**ACTION ITEM:** Count the lines in the records beneath this task that contain the string "oxide", then give the count by itself.
********************
DFT results

We ran DFT (PBEsol) on RbCdSbBr3Cl3 (P1) (uniaxial strain ∥ [100]: +1.6%, transverse dimensions constant) and found that its strain energy Es is 0.664 meV/atom and its tension-positive uniaxial stress is 0.382 GPa.
When HfZr4Se10 (P-3m1) (+3% uniaxial strain parallel to [11-20]) is calculated with r²SCAN+rVV10, the strain energy Es is 7.574 meV/atom and the tension-positive uniaxial stress is 3.105 GPa.
We ran r2SCAN meta-GGA on Sc3AlN4 (Pm-3m) (-0.75% uniaxial strain parallel to [001]) and found that its strain energy Es is 0.783 meV/atom and its tension-positive uniaxial stress is -2.817 GPa.
We ran r2SCAN meta-GGA on Tl3TeBr (C2/m) (+3% (100) biaxial strain) and found that its strain energy Es is 3.073 meV/atom and its mean biaxial stress (tension positive) is 0.359 GPa.
When RbK2LaCl6 (R3) (uniaxial strain ∥ [0001]: +4.5%, transverse dimensions constant) is calculated with r2SCAN meta-GGA, the strain energy Es is 3.636 meV/atom and the tension-positive uniaxial stress is 0.711 GPa.
When tantalum(V) oxide (Ta2O5) (Pmmn) (+1.5% uniaxial strain parallel to [010]) is calculated with GAM, the strain energy Es is 1.808 meV/atom and the tension-positive uniaxial stress is 2.826 GPa.
When Mg2Cd3Te5 (I-4m2) (uniaxial strain ∥ [100]: +2.4%, transverse dimensions constant) is calculated with DFT (PBEsol), the strain energy Es is 3.607 meV/atom and the tension-positive uniaxial stress is 1.403 GPa.
We ran DFT (PBEsol) on Cr2Co (Fd-3m) ((111) in-plane biaxial strain of -1.5%, no out-of-plane cell relaxation) and found that its strain energy Es is 9.296 meV/atom and its mean biaxial stress (tension positive) is -9.298 GPa.
We ran DFT-LDA on C (Fd-3m) (+1.2% uniaxial strain along [111]) and found that its strain energy Es is 2.893 meV/atom and its tension-positive uniaxial stress is 14.41 GPa.
When Nb5In (P4/mmm) (+3.6% (001) biaxial strain) is calculated with PET-OMat-S (machine-learned potential), the strain energy Es is 29.66 meV/atom and the mean biaxial stress (tension positive) is 6.625 GPa.
We ran PET-OMAD-S (machine-learned potential) on B2 RuAl (Pm-3m) (-1.2% uniaxial strain along [001]) and found that its strain energy Es is 1.136 meV/atom and its tension-positive uniaxial stress is -2.347 GPa.
When CdHgZn2Se4 (P-42m) (sheared by +1.5% between the [110] and [001] axes) is calculated with r2SCAN meta-GGA, the strain energy Es is 0.514 meV/atom and the shear stress is 0.426 GPa.
When MgZn2N2 (P-3m1) (+1% (0001) biaxial strain) is calculated with PET-OMat-S+D3(BJ) (machine-learned potential), the strain energy Es is 2.016 meV/atom and the mean biaxial stress (tension positive) is 2.975 GPa.
We ran WC on Sr4NiPtCu2P4 (Imm2) (+2% (001) biaxial strain) and found that its strain energy Es is 7.697 meV/atom and its mean biaxial stress (tension positive) is 3.038 GPa.
We ran r²SCAN+SOC on Ta2Co (I4/mcm) (+2% biaxial strain in the (110) plane) and found that its strain energy Es is 11.28 meV/atom and its mean biaxial stress (tension positive) is 5.537 GPa.
When wurtzite-derived beryllium silicon nitride (-0.8% (001) biaxial strain) is calculated with DFT (PBEsol), the strain energy Es is 1.973 meV/atom and the mean biaxial stress (tension positive) is -4.813 GPa.
When sodium bisulfide (NaHS) (I4/m) ((001) in-plane biaxial strain of +2.4%, no out-of-plane cell relaxation) is calculated with PBEsol+D3, the strain energy Es is 2.807 meV/atom and the mean biaxial stress (tension positive) is 1.374 GPa.
We ran DFT (PBEsol) on In4P3As (P3m1) (+1.6% uniaxial strain along [0001]) and found that its strain energy Es is 2.235 meV/atom and its tension-positive uniaxial stress is 1.722 GPa.
We ran PET-OMat-S (machine-learned potential) on Co2ZrGe2 (I4/mmm) (+0.8% (110) biaxial strain) and found that its strain energy Es is 1.706 meV/atom and its mean biaxial stress (tension positive) is 2.328 GPa.
When Mg3Zn2O5 (C2/m) (-0.75% biaxial strain in the (010) plane) is calculated with MACE-MPA-0 (machine-learned potential), the strain energy Es is 1.145 meV/atom and the mean biaxial stress (tension positive) is -2.499 GPa.
When Ag2HgSnS4 (I-42m) (-0.5% uniaxial strain parallel to [001]) is calculated with MACE-MPA-0 (machine-learned potential), the strain energy Es is 0.039 meV/atom and the tension-positive uniaxial stress is -0.092 GPa.
We ran r²SCAN+D3(BJ) on 3R-tungsten(IV) selenide (+1% (0001) biaxial strain) and found that its strain energy Es is 2.917 meV/atom and its mean biaxial stress (tension positive) is 2.309 GPa.
We ran EAM (force field) on Ti2TaMo3 (Cmmm) (+2% uniaxial strain along [100], other dimensions held) and found that its strain energy Es is 6.243 meV/atom and its tension-positive uniaxial stress is 5.952 GPa.
We ran r²SCAN+D3(BJ)-ATM on ZnN6 (P21/c) ((001) in-plane biaxial strain of +2%, no out-of-plane cell relaxation) and found that its strain energy Es is 2.032 meV/atom and its mean biaxial stress (tension positive) is 1.132 GPa.
We ran MACE-MPA-0 (machine-learned potential) on ScAuGe (P63mc) (+0.5% uniaxial strain parallel to [11-20]) and found that its strain energy Es is 0.141 meV/atom and its tension-positive uniaxial stress is 0.481 GPa.
We ran MACE-MPA-0 (machine-learned potential) on HfSnO4 (C2/c) (+1.5% (100) biaxial strain) and found that its strain energy Es is 5.639 meV/atom and its mean biaxial stress (tension positive) is 4.987 GPa.
We ran r²SCAN+SOC on Mg2Zn2SeTe3 (P-4m2) (sheared by +1.5% between the [100] and [001] axes) and found that its strain energy Es is 0.464 meV/atom and its shear stress is 0.337 GPa.
We ran r2SCAN meta-GGA on HgZnSSe (P3m1) ((0001) in-plane biaxial strain of +3%, no out-of-plane cell relaxation) and found that its strain energy Es is 15.81 meV/atom and its mean biaxial stress (tension positive) is 3.278 GPa.
When alpha-aluminum orthoarsenate ((0001) in-plane biaxial strain of +1.5%, no out-of-plane cell relaxation) is calculated with PET-OMat-S (machine-learned potential), the strain energy Es is 1.393 meV/atom and the mean biaxial stress (tension positive) is 0.993 GPa.
When zinc metasilicate ilmenite (-1.5% uniaxial strain parallel to [1-100]) is calculated with DFT (PBEsol), the strain energy Es is 2.123 meV/atom and the tension-positive uniaxial stress is -4.965 GPa.
We ran DFT-LDA on MgYScHfO6 (R3) ((0001) in-plane biaxial strain of -3.6%, no out-of-plane cell relaxation) and found that its strain energy Es is 45.28 meV/atom and its mean biaxial stress (tension positive) is -18.56 GPa.
We ran SevenNet-l3i5 (machine-learned potential) on tin(IV) oxide (SnO2) (Pbca) (+1.5% (001) biaxial strain) and found that its strain energy Es is 4.100 meV/atom and its mean biaxial stress (tension positive) is 1.943 GPa.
********************
**FINISHED EXERCISE:** 2